* TO DO *
Wherever "MgSe" appears in a line of the listing, report that line.

* SOURCE INFORMATION *

□ □ □

GaAs0.6875P0.3125/In0.25Ga0.75As0.625P0.375 interface, (110) orientation, at the in-plane lattice constant of Ge
functional: ML-HSE06 + SOC
remark: this method failed a lab check
band offset VBM(GaAs0.6875P0.3125) − VBM(In0.25Ga0.75As0.625P0.375): 0.0 eV

In0.125Ga0.875Sb/InP interface, (001) orientation, at the in-plane lattice constant of InP
functional: ML-HSE06 + SOC
remark: this method failed a lab check
band offset VBM(In0.125Ga0.875Sb) − VBM(InP): 1.3 eV

Hg0.3125Mg0.6875Se0.1875Te0.8125/Cd0.3125Mg0.6875S0.125Te0.875 interface, (001) orientation, at the in-plane lattice constant of Hg0.625Zn0.375Te
functional: ML-HSE06 + SOC
remark: this method failed a lab check
band offset VBM(Hg0.3125Mg0.6875Se0.1875Te0.8125) − VBM(Cd0.3125Mg0.6875S0.125Te0.875): 0.2 eV

GaAs0.375Sb0.625/GaSb interface, (110) orientation, at the in-plane lattice constant of In0.25Al0.75Sb
functional: ML-HSE06 + SOC
remark: this method failed a lab check
band offset VBM(GaAs0.375Sb0.625) − VBM(GaSb): -0.1 eV

MgSe/Al0.75Ga0.25As0.375Sb0.625 on InP(001)
functional: ML-HSE06 + SOC
remark: this method failed a lab check
band offset VBM(MgSe) − VBM(Al0.75Ga0.25As0.375Sb0.625): -2.2 eV

In0.125Ga0.875As0.125Sb0.875/In0.1875Al0.5625Ga0.25Sb interface, (001) orientation, at the in-plane lattice constant of InAs
functional: ML-HSE06 + SOC
remark: this method failed a lab check
band offset VBM(In0.125Ga0.875As0.125Sb0.875) − VBM(In0.1875Al0.5625Ga0.25Sb): 0.1 eV

In0.9375Al0.0625As0.5P0.5/GaSb on InP(001)
functional: ML-HSE06 + SOC
remark: this method failed a lab check
band offset VBM(In0.9375Al0.0625As0.5P0.5) − VBM(GaSb): -1.0 eV

CdTe/Zn0.375Cd0.5625Mg0.0625Te on CdTe(001)
functional: ML-HSE06 + SOC
remark: this method failed a lab check
band offset VBM(CdTe) − VBM(Zn0.375Cd0.5625Mg0.0625Te): 0.0 eV

AlAs0.4375Sb0.5625/ZnSe0.375Te0.625 interface, (001) orientation, at the in-plane lattice constant of InP
functional: ML-HSE06 + SOC
remark: this method failed a lab check
band offset VBM(AlAs0.4375Sb0.5625) − VBM(ZnSe0.375Te0.625): 0.4 eV

CdS0.75Te0.25/AlP interface, (001) orientation, at the in-plane lattice constant of GaAs
functional: ML-HSE06 + SOC
remark: this method failed a lab check
band offset VBM(CdS0.75Te0.25) − VBM(AlP): 0.3 eV

Al0.8125Ga0.1875As/AlAs0.5P0.5 interface, (110) orientation, at the in-plane lattice constant of AlAs0.5Sb0.5
functional: ML-HSE06 + SOC
remark: this method failed a lab check
band offset VBM(Al0.8125Ga0.1875As) − VBM(AlAs0.5P0.5): 0.2 eV

Zn0.8125Mg0.1875Se/GaAs interface, (001) orientation, at the in-plane lattice constant of GaAs
functional: ML-HSE06 + SOC
remark: this method failed a lab check
band offset VBM(Zn0.8125Mg0.1875Se) − VBM(GaAs): -1.1 eV

Al0.125Ga0.875As0.25P0.75/Al0.5625Ga0.4375As interface, (110) orientation, at the in-plane lattice constant of GaAs
functional: ML-HSE06 + SOC
remark: this method failed a lab check
band offset VBM(Al0.125Ga0.875As0.25P0.75) − VBM(Al0.5625Ga0.4375As): 0.0 eV

Al0.5625Ga0.4375As0.8125P0.1875/AlAs interface, (001) orientation, at the in-plane lattice constant of GaAs
functional: ML-HSE06 + SOC
remark: this method failed a lab check
band offset VBM(Al0.5625Ga0.4375As0.8125P0.1875) − VBM(AlAs): 0.2 eV

Si0.53125Ge0.34375Sn0.125/MgS interface, (001) orientation, at the in-plane lattice constant of Si0.625Ge0.375
functional: ML-HSE06 + SOC
remark: this method failed a lab check
band offset VBM(Si0.53125Ge0.34375Sn0.125) − VBM(MgS): 2.5 eV

In0.5Al0.4375Ga0.0625As/In0.5625Al0.4375As interface, (001) orientation, at the in-plane lattice constant of InP
functional: ML-HSE06 + SOC
remark: this method failed a lab check
band offset VBM(In0.5Al0.4375Ga0.0625As) − VBM(In0.5625Al0.4375As): 0.0 eV

InAs0.8125P0.1875/In0.625Al0.375As on In0.625Al0.375As(001)
functional: ML-HSE06 + SOC
remark: this method failed a lab check
band offset VBM(InAs0.8125P0.1875) − VBM(In0.625Al0.375As): 0.2 eV

In0.625Al0.375As/In0.5Al0.5P interface, (110) orientation, at the in-plane lattice constant of InP
functional: ML-HSE06 + SOC
remark: this method failed a lab check
band offset VBM(In0.625Al0.375As) − VBM(In0.5Al0.5P): 0.4 eV

AlAs0.5625Sb0.4375/Cd0.875Mg0.125S0.8125Te0.1875 on MgS0.875Se0.125(001)
functional: ML-HSE06 + SOC
remark: this method failed a lab check
band offset VBM(AlAs0.5625Sb0.4375) − VBM(Cd0.875Mg0.125S0.8125Te0.1875): 1.1 eV

In0.25Ga0.75As0.1875Sb0.8125/In0.0625Al0.625Ga0.3125As0.4375Sb0.5625 interface, (001) orientation, at the in-plane lattice constant of Al0.9375Ga0.0625Sb
functional: ML-HSE06 + SOC
remark: this method failed a lab check
band offset VBM(In0.25Ga0.75As0.1875Sb0.8125) − VBM(In0.0625Al0.625Ga0.3125As0.4375Sb0.5625): 0.3 eV

In0.6875Al0.1875Ga0.125As/AlSb on InAs(001)
functional: ML-HSE06 + SOC
remark: this method failed a lab check
band offset VBM(In0.6875Al0.1875Ga0.125As) − VBM(AlSb): -0.2 eV

In0.5Al0.5As/In0.25Al0.75P on In0.25Al0.75As(001)
functional: ML-HSE06 + SOC
remark: this method failed a lab check
band offset VBM(In0.5Al0.5As) − VBM(In0.25Al0.75P): 0.5 eV

AlAs0.0625Sb0.9375/AlSb interface, (001) orientation, at the in-plane lattice constant of InP
functional: ML-HSE06 + SOC
remark: this method failed a lab check
band offset VBM(AlAs0.0625Sb0.9375) − VBM(AlSb): 0.0 eV

Zn0.5Cd0.5S/Al0.75Ga0.25As interface, (001) orientation, at the in-plane lattice constant of GaAs
functional: ML-HSE06 + SOC
remark: this method failed a lab check
band offset VBM(Zn0.5Cd0.5S) − VBM(Al0.75Ga0.25As): -1.2 eV

Zn0.625Cd0.375S0.625Se0.3125Te0.0625/In0.5Al0.5As interface, (110) orientation, at the in-plane lattice constant of GaSb
functional: ML-HSE06 + SOC
remark: this method failed a lab check
band offset VBM(Zn0.625Cd0.375S0.625Se0.3125Te0.0625) − VBM(In0.5Al0.5As): -0.6 eV

In0.1875Ga0.8125As/In0.625Al0.125Ga0.25As0.25P0.75 on GaAs0.75P0.25(001)
functional: ML-HSE06 + SOC
remark: this method failed a lab check
band offset VBM(In0.1875Ga0.8125As) − VBM(In0.625Al0.125Ga0.25As0.25P0.75): 0.4 eV

Al0.75Ga0.25As/AlAs0.4375Sb0.5625 on GaAs(001)
functional: ML-HSE06 + SOC
remark: this method failed a lab check
band offset VBM(Al0.75Ga0.25As) − VBM(AlAs0.4375Sb0.5625): -0.8 eV

In0.4375Al0.5625As0.0625P0.4375Sb0.5/In0.5625Al0.4375As on In0.25Al0.75Sb(001)
functional: ML-HSE06 + SOC
remark: this method failed a lab check
band offset VBM(In0.4375Al0.5625As0.0625P0.4375Sb0.5) − VBM(In0.5625Al0.4375As): 0.1 eV

Mg0.1875Zn0.8125O/In0.0625Al0.8125Ga0.125N on ZnO(0001)
functional: ML-HSE06 + SOC
remark: this method failed a lab check
band offset VBM(Mg0.1875Zn0.8125O) − VBM(In0.0625Al0.8125Ga0.125N): 0.3 eV

In0.4375Al0.5625As/In0.375Al0.625As0.875P0.125 interface, (001) orientation, at the in-plane lattice constant of GaAs
functional: ML-HSE06 + SOC
remark: this method failed a lab check
band offset VBM(In0.4375Al0.5625As) − VBM(In0.375Al0.625As0.875P0.125): 0.1 eV

Ge/AlP interface, (001) orientation, at the in-plane lattice constant of GaAs0.8125P0.1875
functional: ML-HSE06 + SOC
remark: this method failed a lab check
band offset VBM(Ge) − VBM(AlP): 1.6 eV

Al0.3125Ga0.6875Sb/CdS interface, (001) orientation, at the in-plane lattice constant of GaAs
functional: ML-HSE06 + SOC
remark: this method failed a lab check
band offset VBM(Al0.3125Ga0.6875Sb) − VBM(CdS): 2.2 eV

□ □ □

* SOLUTION TO THIS EXERCISE *
MgSe/Al0.75Ga0.25As0.375Sb0.625 on InP(001)
band offset VBM(MgSe) − VBM(Al0.75Ga0.25As0.375Sb0.625): -2.2 eV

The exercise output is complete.